▶ [TASK DETAILS]: For the listing below, return the line containing "Cd 1.73 11.657 -13.934", the line containing "Al 2.897 8.82 -10.901", and all lines in between, exactly as written and nothing else.

▶ [INPUT DATA]:
Li 8.283 10.529 -10.302
Te -4.873 4.232 -10.081
Al -0.07 0.024 -9.955
Al -9.882 5.839 -9.982
Te 4.922 10.061 -10.013
Te -5.096 10.084 -9.805
Te 4.786 4.235 -9.7
Li 1.728 4.343 -9.508
Li -8.388 10.474 -9.436
Te 1.954 7.105 -8.999
Te -7.982 7.418 -9.047
Al -3.057 8.611 -8.997
Te -7.879 1.448 -8.872
Te 1.818 1.543 -8.907
Al 6.863 2.808 -8.874
Te -1.079 10.156 -8.076
Cd -5.905 5.778 -7.966
Al -5.888 0.088 -7.911
Cd 3.992 11.66 -7.911
Te -0.963 4.24 -7.807
Al 3.963 5.898 -7.814
Te -3.99 1.677 -7.07
Li 0.943 8.658 -7.052
Te 5.838 7.503 -6.99
Al 0.958 2.854 -6.769
Te -3.894 7.4 -6.816
Te 5.952 1.585 -6.724
Te 3.097 4.202 -5.973
Al -2.054 5.728 -5.988
Cd -2.029 0.042 -5.883
Te 2.888 10.135 -5.779
Te -0.146 7.252 -4.99
Te 0.025 1.584 -4.702
Te -2.866 4.176 -4.041
Cd 2.011 5.733 -3.863
Te -3.151 10.053 -3.907
Al 1.916 11.672 -3.853
Al -1.057 8.711 -3.029
Te 0.953 10.044 -2.075
Te 0.863 4.178 -1.826

One interstitial Cd atom (Al20Cd9Li4Te40, charge +2), relaxed in r2SCAN+rVV10:
73
Lattice="0 11.6741 0 9.7255 0 -9.8208 -9.901 0 -9.9992" pbc="T T T"
Te -0.98 4.29 -17.93
Te -1.148 10.182 -17.715
Al 0.791 8.758 -16.742
Al -2.103 0.085 -15.878
Cd -2.118 5.893 -15.91
Te 2.928 10.096 -15.935
Te 2.643 4.283 -15.77
Te -0.198 1.697 -15.033
Al -5.036 8.832 -14.909
Te -0.103 7.474 -14.664
Te -2.93 10.121 -14
Al 1.861 5.937 -13.892
Cd 1.73 11.657 -13.934
Te -3.229 4.298 -13.828
Te -6.085 1.697 -13.081
Al -1.138 2.984 -12.969
Te 3.76 7.518 -13.015
Te 3.857 1.578 -12.881
Te -5.955 7.562 -12.796
Te 0.862 4.4 -11.995
Al -4.057 5.956 -11.979
Cd -4.141 11.661 -11.997
Al 5.81 0.147 -11.875
Cd 5.814 5.964 -11.896
Te 0.775 10.088 -11.802
Al -7.082 2.875 -10.952
Te -2.195 7.553 -11.041
Te -1.957 1.527 -10.934
Te 7.761 1.559 -10.94
Al 2.897 8.82 -10.901
Li 2.881 3.007 -10.849
Te 7.863 7.536 -10.739
Li 8.27 10.585 -10.348

In -10.307 -4.488 1.495
In -10.393 1.466 1.458
In -4.362 1.458 1.491
In -7.385 4.365 1.48
In -7.366 -1.451 1.592
P -14.776 -0.088 2.908
P -2.949 -0.105 2.94
P -5.867 2.911 2.928
P -5.944 -2.927 3.038
P -8.891 0.035 2.96
P -11.837 2.894 2.999
In -10.37 -1.526 4.324
In -7.382 -4.529 4.389
In -13.367 1.419 4.413
In -7.373 1.49 4.419
P -8.965 -3.073 5.758
As -5.857 5.778 5.816
As -11.828 -0.046 5.91
P -8.864 2.95 5.898
In -7.759 -1.38 7.152
In -10.478 1.65 7.375
P -9.051 0.185 8.791

A periodic cell (As6In24P18Si, charge -2), relaxed in HSE06:
49
Lattice="-5.9341 -5.9341 5.9341 -5.9341 5.9341 5.9341 -5.9341 0 -11.8683" pbc="T T T"
P -8.811 -0.074 -8.9
In -10.262 -1.569 -7.438
In -7.38 1.217 -7.179
P -8.878 -3.069 -5.915
P -8.892 2.74 -5.768
As -5.859 -0.284 -5.713
In -10.456 -4.559 -4.532
In -13.249 4.437 -4.492
In -4.382 1.423 -4.405
In -7.487 -1.687 -4.29
In -10.38 1.386 -4.278
P -2.889 -0.06 -2.974
P -5.915 2.895 -2.995
P -8.883 -0.114 -2.85
P -11.861 2.935 -2.938
Si -11.613 -3.427 -2.582
P -13.231 -1.934 -2.572
In -15.781 -1.792 -1.805
In -4.384 -1.533 -1.552
In -13.409 1.42 -1.596
In -7.396 1.451 -1.491
In -10.309 4.358 -1.496
In -10.232 -1.7 -1.37
As -11.871 -0.078 -0.048
As -5.85 -0.032 0.002
P -8.859 2.896 0.025
P -8.739 -3.055 0.168
In -13.368 -1.594 1.484
In -10.431 1.464 1.474
In -4.294 1.475 1.489
In -7.369 4.382 1.486
In -7.418 -1.42 1.569
P -14.837 -0.085 2.926
P -5.828 2.928 2.891
P -5.993 -2.873 3.028
P -8.914 0.054 2.973
P -11.86 2.853 3.064
In -10.344 -1.565 4.341
In -7.307 -4.55 4.44
In -13.416 1.384 4.445
In -7.36 1.55 4.374
As -5.715 5.672 5.705
P -8.873 -3.026 5.789
As -5.856 0.028 5.848
As -11.825 -0.052 5.895
P -8.844 3 5.878
In -7.791 -1.12 7.098
In -10.562 1.768 7.295
P -9.165 0.35 8.725

A periodic cell (As6In24P18Si, charge +4), relaxed in HSE06:
49
Lattice="-5.9341 -5.9341 5.9341 -5.9341 5.9341 5.9341 -5.9341 0 -11.8683" pbc="T T T"
In -7.534 1.521 -7.505
In -10.204 -1.721 -7.39
As -6.117 -0.109 -6.063
P -8.861 -3.21 -5.965
P -9.025 2.889 -6.004
In -4.658 1.42 -4.572
In -10.473 -4.505 -4.478
In -7.548 -1.608 -4.476
In -10.475 1.433 -4.514
P -3.078 0 -3.138
P -11.991 2.899 -3.1
P -11.866 -2.895 -2.986
P -9.148 -0.223 -2.959
P -6.079 2.863 -3.045
Si -10.514 -1.567 -1.677
In -4.542 -1.526 -1.695
In -13.39 1.339 -1.678
In -7.64 1.437 -1.578
In -10.492 4.364 -1.643
P -9.292 -3.052 -0.409
As -11.839 -0.227 -0.216
As -6.061 -0.065 -0.069
As -0.126 0.001 -0.115
P -9.038 2.938 -0.128
In -7.829 -1.733 1.1
In -10.424 1.424 1.324
In -4.382 1.637 1.26
In -13.458 -1.614 1.382
In -1.589 -1.511 1.416
In -7.575 4.36 1.376
P -6.097 -2.905 2.792
P -14.934 -0.11 2.817
P -8.959 -0.078 2.838
In -6.106 -0.128 2.833
P -11.932 2.857 2.832
P -3.097 -0.002 2.871
P -6.062 2.867 2.867
In -13.497 1.419 4.219
In -7.551 -4.457 4.275
In -10.535 -1.535 4.312
In -4.543 4.356 4.375
In -7.721 1.641 4.486
P -8.908 -2.896 5.75
As -6.01 -0.067 5.739
As -12.024 -0.015 5.834
P -9.125 3.044 5.924
In -10.503 1.453 7.349
In -7.515 -1.497 7.373
P -9.052 -0.066 8.799

A periodic cell (As6In24P18Si, charge +4), relaxed in DD-RSH-CAM:
49
Lattice="-5.9341 -5.9341 5.9341 -5.9341 5.9341 5.9341 -5.9341 0 -11.8683" pbc="T T T"
In -7.539 -1.599 -10.193
P -8.895 0.011 -8.802
In -7.364 1.459 -7.379
In -10.433 -1.344 -7.304
In -10.296 4.241 -7.344
P -8.804 2.921 -5.855
As -5.925 -0.028 -5.85
As -11.92 0.101 -5.788
As -11.783 -5.846 -5.659
P -9.04 -3.142 -5.708
In -13.232 -1.675 -4.459
Si -10.35 -4.449 -4.274
In -7.387 -1.474 -4.282
In -10.298 1.519 -4.327
In -4.479 1.535 -4.326
P -11.696 -3.127 -2.988
P -14.784 -0.023 -2.974
P -8.883 0 -2.886
P -2.982 0.019 -2.9
P -11.825 3.003 -2.898
P -5.987 3.009 -2.906
In -7.474 -4.382 -1.498
In -10.279 -1.565 -1.476
In -4.474 -1.474 -1.491
In -13.157 1.421 -1.446
In -7.428 1.529 -1.43
In -10.344 4.482 -1.446
P -8.882 3.014 0.03
P -8.916 -3.026 0.075
As -11.774 -0.089 0.073
As -5.925 0.006 0.069
In -7.549 -1.432 1.465
In -10.311 1.529 1.524
In -13.4 -1.445 1.568
In -4.473 1.495 1.619
In -7.466 4.461 1.574
P -14.957 0.136 2.917
P -5.929 -2.958 3.03
P -8.906 0.005 3.034
P -11.845 2.927 3.001
P -5.962 3.004 3.036
In -7.451 1.513 4.448
In -7.628 -4.376 4.546
In -10.397 -1.485 4.451
As -11.948 -0.015 5.923
P -8.862 3.05 5.902
P -9 -2.926 6.054
In -10.35 1.523 7.218
In -10.392 1.418 10.332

▶ [RESULT OF THE TASK]:
Cd 1.73 11.657 -13.934
Te -3.229 4.298 -13.828
Te -6.085 1.697 -13.081
Al -1.138 2.984 -12.969
Te 3.76 7.518 -13.015
Te 3.857 1.578 -12.881
Te -5.955 7.562 -12.796
Te 0.862 4.4 -11.995
Al -4.057 5.956 -11.979
Cd -4.141 11.661 -11.997
Al 5.81 0.147 -11.875
Cd 5.814 5.964 -11.896
Te 0.775 10.088 -11.802
Al -7.082 2.875 -10.952
Te -2.195 7.553 -11.041
Te -1.957 1.527 -10.934
Te 7.761 1.559 -10.94
Al 2.897 8.82 -10.901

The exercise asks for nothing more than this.